### What to do
Without leaving out a single line, copy the records exactly.

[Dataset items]
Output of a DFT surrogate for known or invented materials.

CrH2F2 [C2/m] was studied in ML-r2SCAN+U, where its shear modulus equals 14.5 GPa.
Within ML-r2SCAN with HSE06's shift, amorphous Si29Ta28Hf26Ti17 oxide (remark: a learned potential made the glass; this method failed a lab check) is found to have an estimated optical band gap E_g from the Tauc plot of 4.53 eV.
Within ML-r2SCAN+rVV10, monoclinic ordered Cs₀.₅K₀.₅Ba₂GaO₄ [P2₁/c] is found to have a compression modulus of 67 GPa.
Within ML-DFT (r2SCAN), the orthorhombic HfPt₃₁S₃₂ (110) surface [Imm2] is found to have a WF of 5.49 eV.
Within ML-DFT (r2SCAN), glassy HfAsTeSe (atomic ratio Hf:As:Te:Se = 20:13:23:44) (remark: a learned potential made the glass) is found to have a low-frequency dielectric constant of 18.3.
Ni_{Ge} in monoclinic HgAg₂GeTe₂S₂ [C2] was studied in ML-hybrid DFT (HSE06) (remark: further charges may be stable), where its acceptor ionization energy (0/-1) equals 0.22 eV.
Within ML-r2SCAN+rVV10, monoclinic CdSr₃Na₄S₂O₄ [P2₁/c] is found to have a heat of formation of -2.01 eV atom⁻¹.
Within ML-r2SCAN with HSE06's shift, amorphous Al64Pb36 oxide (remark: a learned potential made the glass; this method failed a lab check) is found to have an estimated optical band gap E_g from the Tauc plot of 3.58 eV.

### The completed task
Output of a DFT surrogate for known or invented materials.

CrH2F2 [C2/m] was studied in ML-r2SCAN+U, where its shear modulus equals 14.5 GPa.
Within ML-r2SCAN with HSE06's shift, amorphous Si29Ta28Hf26Ti17 oxide (remark: a learned potential made the glass; this method failed a lab check) is found to have an estimated optical band gap E_g from the Tauc plot of 4.53 eV.
Within ML-r2SCAN+rVV10, monoclinic ordered Cs₀.₅K₀.₅Ba₂GaO₄ [P2₁/c] is found to have a compression modulus of 67 GPa.
Within ML-DFT (r2SCAN), the orthorhombic HfPt₃₁S₃₂ (110) surface [Imm2] is found to have a WF of 5.49 eV.
Within ML-DFT (r2SCAN), glassy HfAsTeSe (atomic ratio Hf:As:Te:Se = 20:13:23:44) (remark: a learned potential made the glass) is found to have a low-frequency dielectric constant of 18.3.
Ni_{Ge} in monoclinic HgAg₂GeTe₂S₂ [C2] was studied in ML-hybrid DFT (HSE06) (remark: further charges may be stable), where its acceptor ionization energy (0/-1) equals 0.22 eV.
Within ML-r2SCAN+rVV10, monoclinic CdSr₃Na₄S₂O₄ [P2₁/c] is found to have a heat of formation of -2.01 eV atom⁻¹.
Within ML-r2SCAN with HSE06's shift, amorphous Al64Pb36 oxide (remark: a learned potential made the glass; this method failed a lab check) is found to have an estimated optical band gap E_g from the Tauc plot of 3.58 eV.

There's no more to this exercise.